# TASK DETAILS:
Below is a listing. Quote from it, exactly, the lines from the one containing "Task: estimate the RPBE//rev-vdW-DF2" down to the one containing "Answer: forward activation", both ends included, and nothing else.

# THE DATA:
DFT results

Task: estimate the HSE06 on r2SCAN+rVV10 geometries result for the P21/c monoclinic phase of Hf0.5Zr0.5O2 with Si dopants occupying 6.25% of cation sites (-1% biaxial strain relative to the polar phase's (001) plane, lowest-energy orientation for this phase, one Hf15Zr15Si2O64 SQS cell) (remark: not checked against measurements; the monoclinic phase is strongly distorted).
Answer: calculated band gap (counting any defect levels) 5.67 eV

Q: What does B2GP-PLYP-D3(BJ)//ωB97X-D3(BJ) give for the gas-phase dissociative electron attachment e⁻ + Si(NHtBu) → Si + NHtBu⁻ (remark: not checked against measurements)?
A: The thermochemical onset at 0 K is 3.46 eV.

Q: What does r2SCAN give for an O atom (bonded to 3 Ga; 2.45 Å from the defect) at interstitial H (charge +1; as a hydroxyl; nearest metals Ga at 2.4 Å, Ga at 2.7 Å, In at 2.7 Å, Zn at 2.8 Å and Ga at 2.9 Å) in amorphous In-Ga-Zn oxide (In:Ga:Zn = 2:3:1) (remark: such values missed their lab check; a learned potential made the glass)?
A: The ¹⁷O C_Q is 5.32 MHz and the electric field gradient asymmetry parameter is 0.33.

Task: estimate the ωB97M-V//ωB97X-D3(BJ) result for the gas-phase dissociative electron attachment e⁻ + Hf(MeCp)(NMe2)3 → Hf(NMe2)3⁻ + MeCp (remark: not checked against measurements).
Answer: thermochemical onset at 0 K 4.30 eV

Task: estimate the r2SCAN result for the zirconium–hydrogen complex (Zr_Hf–H_i) in baddeleyite-type HfO2 (M_tot = 0 μ_B at q = +1, M_tot = 1 μ_B at q = 0) (remark: one charge is never the lowest (negative U); such energies were too low in their lab check).
Answer: vertical optical transition energy for electron ionization at q = 0 1.13 eV

Q: What does r2SCAN ΔSCF give for a nitrogen substitutional on oxygen in HfZrO4 (hafnium zirconium oxide) (Pc, monoclinic) (polar orthorhombic phase, Hf and Zr in alternate (001) planes, charge -1, on the O site with 2 Hf at 2.12 to 2.24 Å and 2 Zr at 2.15 to 2.26 Å, atom: Zr with 6 O at 2.08 to 2.29 Å and 1 N at 2.10 Å, 2.1 Å from the defect) (remark: such values missed their lab check, which had only other elements)?
A: The EB(Zr 3d) − EB(Zr 3d, perfect crystal) is -0.71 eV, the initial-state contribution to the Zr 3d core-level shift relative to the perfect crystal is -0.56 eV and the core-hole screening component of the zirconium 3d XPS chemical shift vs. the defect-free crystal is -0.15 eV.

Task: estimate the r2SCAN result for interstitial H in rutile TiO2 (P42/mnm) (charge +1, Cs symmetry) (remark: the perfect host has unstable modes in r2SCAN).
Answer: bond length r(H–O) in the defect centre 0.977 angstrom, d(H···O) from the defect H to the closest acceptor it faces 2.097 angstrom and total spin magnetic moment 0 μB

Q: What does a collision-limit estimate on CCSD(T)//PBE0-D3(BJ) with Lindemann falloff give for the gas-phase reaction Al(N(CH3)2)Br2 → Al(CH3NCH2)Br2 + H (remark: not checked against measurements)?
A: The log10 of an upper bound on the rate constant in s⁻¹ at 300 °C, in 100 Pa of N2 is -17.4.

Task: estimate the PBEsol result for wurtzite AlN with Ga on 12.5% of the cation sites and Lu on 12.5% of the cation sites (stress-free, one quasi-random Al36Ga6Lu6N48 cell, single domain) (remark: not checked against measurements).
Answer: C11 321 GPa, C12 134 GPa, C13 117 GPa, C33 290 GPa and C44 93 GPa

Task: estimate the RPBE//rev-vdW-DF2 result for the reaction Ti(CH2)* → Ti* + CH2* on Si-terminated C54-TiSi2(111) (remark: the saddle has no imaginary mode on a rigid slab).
Answer: forward activation barrier from the adsorbed reactant 0.81 eV

Q: What does HSE06 on r2SCAN+rVV10 geometries give for calcium- and hafnium-codoped wurtzite GaN, with 16.7% and 16.7% of cation sites occupied, respectively (cell relaxed to zero stress, single Ga32Ca8Hf8N48 SQS, lowest-energy polarization inversion path found with no imposed uniformity, 48 f.u.)?
A: The calculated band gap (at the transition state) is 2.78 eV.

Q: What does a collision-limit estimate on CCSD(T)//PBE0-D3(BJ) give for the gas-phase reaction GaEt3(SMe2) → GaEt3 + Me2S (remark: not checked against measurements)?
A: The upper-bound log10 k(p→∞) at 200 °C, with k in s⁻¹ is 11.9 and the upper-bound log10 k(p→∞) at 300 °C, with k in s⁻¹ is 12.9.

Task: estimate the scalar-relativistic r2SCAN result for an isolated neutral S–Se atom pair (minimum-energy electronic state among those found).
Answer: excitation energy from the lowest to the next electron configuration found at 0.3 Å 0.15 eV, excitation energy from the lowest to the next electron configuration found at 0.35 Å 0.04 eV, excitation energy from the lowest to the next electron configuration found at 0.4 Å 0.79 eV, excitation energy from the lowest to the next electron configuration found at 0.6 Å 0.09 eV and excitation energy from the lowest to the next electron configuration found at 0.7 Å 0.45 eV

Task: estimate the HSE06-D3(BJ) on r2SCAN+rVV10 geometries result for one O atom on free-standing monolayer 1H-MoS2 with O in place of one S of the upper face (remark: barely checked against measurements).
Answer: binding energy at the most stable site (relative to the free atom, positive if bound) 3.22 eV, energy relative to ½ O2 (at its deepest site) -0.54 eV and energy relative to an adatom on the pristine sheet (at its deepest site) -0.02 eV

Task: estimate the harmonic transition-state theory on RPBE//rev-vdW-DF2 result for the reaction CH3N(C)CH3* → N(CH3)2* + C* on Al/Ni-terminated NiAl(110).
Answer: decadic logarithm of the forward rate coefficient in s⁻¹ at 200 °C 0.7, decadic logarithm of the forward rate coefficient in s⁻¹ at 300 °C 2.6, decadic logarithm of the forward rate coefficient in s⁻¹ at 400 °C 4.0 and log10 of the reverse rate constant in s⁻¹ at 300 °C, per site at unit coverages 8.4

Q: What does LAK on r2SCAN geometries give for a Ga atom (bonded to 4 O at 1.84 to 1.90 Å) in a-InGaZnO (In:Ga:Zn = 2:2:1) (undefected host, quenched structure no. 3) (remark: such values missed their lab check; a learned potential made the glass; the sign means little, as η is near 1)?
A: The C_Q (e²qQ/h) of ⁷¹Ga is 13.0 MHz.

Task: estimate the CCSD(T)//ωB97X-D3(BJ) result for the gas-phase EI fragmentation OsOF3 + e⁻ → [OsOF2]⁺ + F + 2e⁻ (remark: not checked against measurements; some of this molecule's thresholds have a large triples correction).
Answer: thermochemical onset at 0 K 13.41 eV

Q: What does transition-state theory on rev-vdW-DF2//r2SCAN+rVV10 give for GeCl4 adsorbed on amorphous Si2N2O slab bearing NH2 (1.7 nm⁻²), OH (3.4 nm⁻²) and NH (3.4 nm⁻²) (cell footprint 1.18 nm², gas pressure set to 10 Pa) (remark: not checked against measurements; includes a surface proton's move; one patch of a glass that a learned potential made; the slab has a lower form)?
A: The log10(θ) at adsorption-desorption equilibrium for the intact molecule, 250 °C, reactions ignored is -8.6.

Q: What does CCSD(T)//ωB97X-D3(BJ) give for the gas-phase ion-pair formation e⁻ + CHFI → CHI⁺ + F⁻ + e⁻ (remark: not checked against measurements)?
A: The thermochemical onset at 0 K is 9.92 eV.

Task: estimate the HSE06 on r2SCAN geometries result for an O atom (bonded to 2 In and 1 Zn; 3.42 Å from the defect) at interstitial H (charge +1; as a hydroxyl; nearest metals Zn at 2.6 Å, Zn at 2.6 Å, In at 2.6 Å, Zn at 2.8 Å and Zn at 2.8 Å) in a-InGaZnO (In:Ga:Zn = 5:1:6) (remark: such values missed their lab check; a learned potential made the glass; includes a lasting rearrangement of the glass).
Answer: ¹⁷O C_Q 5.20 MHz

Q: What does r2SCAN give for tungsten at a substitutional site in cubic diamond (C) (charge state +2) (remark: such values missed their lab check)?
A: The initial-state contribution to the C 1s XPS binding-energy shift from the pristine crystal, averaged over 3 atoms 1.8 Å from the defect centre is 1.51 eV, the C 1s initial-state CLS (binding-energy scale, perfect-crystal reference) of one atom at a distance of 2.1 Å from the defect centre is 1.00 eV, the initial-state contribution to the C 1s XPS binding-energy shift from the pristine crystal, averaged over 3 atoms 2.2 Å from the defect centre is 2.77 eV, the initial-state contribution to the C 1s XPS binding-energy shift from the pristine crystal, averaged over 3 atoms 2.5 Å from the defect centre is 2.38 eV, the initial-state contribution to the C 1s XPS binding-energy shift from the pristine crystal, averaged over 5 atoms 2.7 Å from the defect centre is 1.71 eV and the initial-state contribution to the C 1s XPS binding-energy shift from the pristine crystal, averaged over 2 atoms 3.6 Å from the defect centre is 1.77 eV.

Q: What does r2SCAN+rVV10 give for Ga_Al substitutional defect at the 180° DW on (10-10) in wz-AlN (zigzag inversion domain boundary (IDB*), charge state q = 0, one defect per 93 Å² of wall)?
A: The shortest bond length of Ga at its most favorable position at the domain wall is 1.93 angstrom, the QB(Ga), lowest-energy site at the wall is 1.66 e, the shortest bond distance around Ga in the more stable domain is 1.94 angstrom and the Bader charge of Ga in its preferred domain is 1.66 e.

Task: estimate the r2SCAN with semicore states result for a Ga atom (bonded to 4 O at 1.82 to 1.88 Å) in a-InGaZnO (In:Ga:Zn = 1:3:2) (undefected host, quenched structure no. 1) (remark: such values missed their lab check; a learned potential made the glass; the sign means little, as η is near 1).
Answer: C_Q (e²qQ/h) of ⁷¹Ga -16.0 MHz

Task: estimate the r2SCAN+rVV10 result for the reaction Si-H + HF → Si-F + H2 of one molecule with one Si-H bond in hydrogenated amorphous silicon carbide (SiC:H) with 42% H (modelled as Si40C44H60) (at one 1.48 Å bond picked as typical, with the attacked Si bonded to 1 H and 3 C, and the leaving H to 1 Si) (remark: barely checked against measurements; the glass is a bond-switching model; probably about 0.2 eV too low, to judge by coupled cluster on molecules).
Answer: reaction barrier measured from the free molecule and the empty glass 1.45 eV and activation energy Ea from the lowest-energy pre-reaction state at the bond 1.81 eV

Task: estimate the r2SCAN result for an In atom (bonded to 5 O at 2.07 to 2.32 Å) (the higher in coupling of 2 such) in amorphous In2O3 (defect-free, quenched sample 2) (remark: such values missed their lab check, which had only other elements; a learned potential made the glass; the sign means little, as η is near 1).
Answer: QCC C_Q for In-115 203 MHz and electric field gradient asymmetry parameter 0.91

Task: estimate the HISS result for F on O's site in amorphous Ga2O3 (at an O site originally bonded to Ga at 1.86 Å, Ga at 1.94 Å, Ga at 2.05 Å, Ga at 2.08 Å, Fermi level at the conduction band minimum, against ½F2 and ½O2) (remark: a learned potential made the glass; not checked against measurements; one site in one model; the ion has left its site, so it's more like an interstitial near a neutral vacancy).
Answer: E_f (q = -1) 0.40 eV

Q: What does DLPNO-CCSD(T)/CBS//B3LYP-D4 plus ωB97M-V/SMD solvation give for the aqueous cleavage of the Si-H bond of Si(GeH3)(OH)2-H (a cluster model of SiGe) by F⁻ (3 further explicit waters, etchant at 1 mol/L, associative path) (remark: this method missed its lab check)?
A: The Gibbs free energy of the reactant complex relative to the separated reactants at 25 °C is 20.9 kJ/mol, the first transition-state free energy referenced to the reactants at infinite separation (silicon–fluorine bond formation, 25 °C) is 40.1 kJ/mol, the G(first intermediate, adduct) − G(separated reactants) at 25 °C is 25.3 kJ/mol, the free energy of the second transition state (Si–H bond breaking) relative to the isolated reactants at 25 °C is 80.1 kJ/mol, the Gibbs free energy of the second intermediate (bond cleaved, new group on the central atom) relative to the separated reactants at 25 °C is 63.7 kJ/mol and the ΔG(TS3, H transfer) vs. separated reactants at 25 °C is 79.2 kJ/mol.

Task: estimate the HSE06 on r2SCAN geometries result for the extrinsic (extra-plane) stacking fault on (0001) in GaN (gallium nitride) (P63mc, hexagonal) (with a periodicity of 54 Å).
Answer: calculated band gap of the perfect crystal 3.214 eV

Task: estimate the LDA result for Pca2₁ ZrO2 with 3.12% Ge on the cation sites (cell relaxed to zero stress, single Zr31GeO64 SQS, lowest-energy polarization inversion path found with no imposed uniformity, 32 f.u.) (remark: not checked against measurements).
Answer: ferroelectric switching barrier 18.0 meV per formula unit

Q: What does rev-vdW-DF2 on r2SCAN+rVV10 geometries give for Sb single atom on pristine 1H-phase WSe2 monolayer, free-standing (remark: the same calculation in r2SCAN+rVV10 missed its lab check)?
A: The binding energy at the most stable site, relative to the free atom (positive = bound) is 0.30 eV and the penetration transition-state energy vs. free atom is 4.84 eV.

Task: estimate the PBE0-D3(BJ) result for the gas-phase reaction Sn(acac)2 + H2O → Sn(OH)(acac) + Hacac (acac: acetylacetonato) (remark: not checked against measurements; the barrier from the reactants' complex may be much higher).
Answer: enthalpy of activation at 298 K (one step, relative to separated reactants) 57.9 kJ/mol and entropy of activation at 298 K and 1 bar (elementary step, from separated reactants) -143 J/(mol K)

Task: estimate the r2SCAN+rVV10 result for wurtzite GaN with Gd on 16.7% of the cation sites ((0001) film at -1% biaxial strain, one quasi-random Ga40Gd8N48 cell) (remark: this method missed its lab check).
Answer: high-frequency dielectric constant perpendicular to the c axis 5.84 and high-frequency relative permittivity ε∞ along c 5.99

# ANSWER SPACE:
Task: estimate the RPBE//rev-vdW-DF2 result for the reaction Ti(CH2)* → Ti* + CH2* on Si-terminated C54-TiSi2(111) (remark: the saddle has no imaginary mode on a rigid slab).
Answer: forward activation barrier from the adsorbed reactant 0.81 eV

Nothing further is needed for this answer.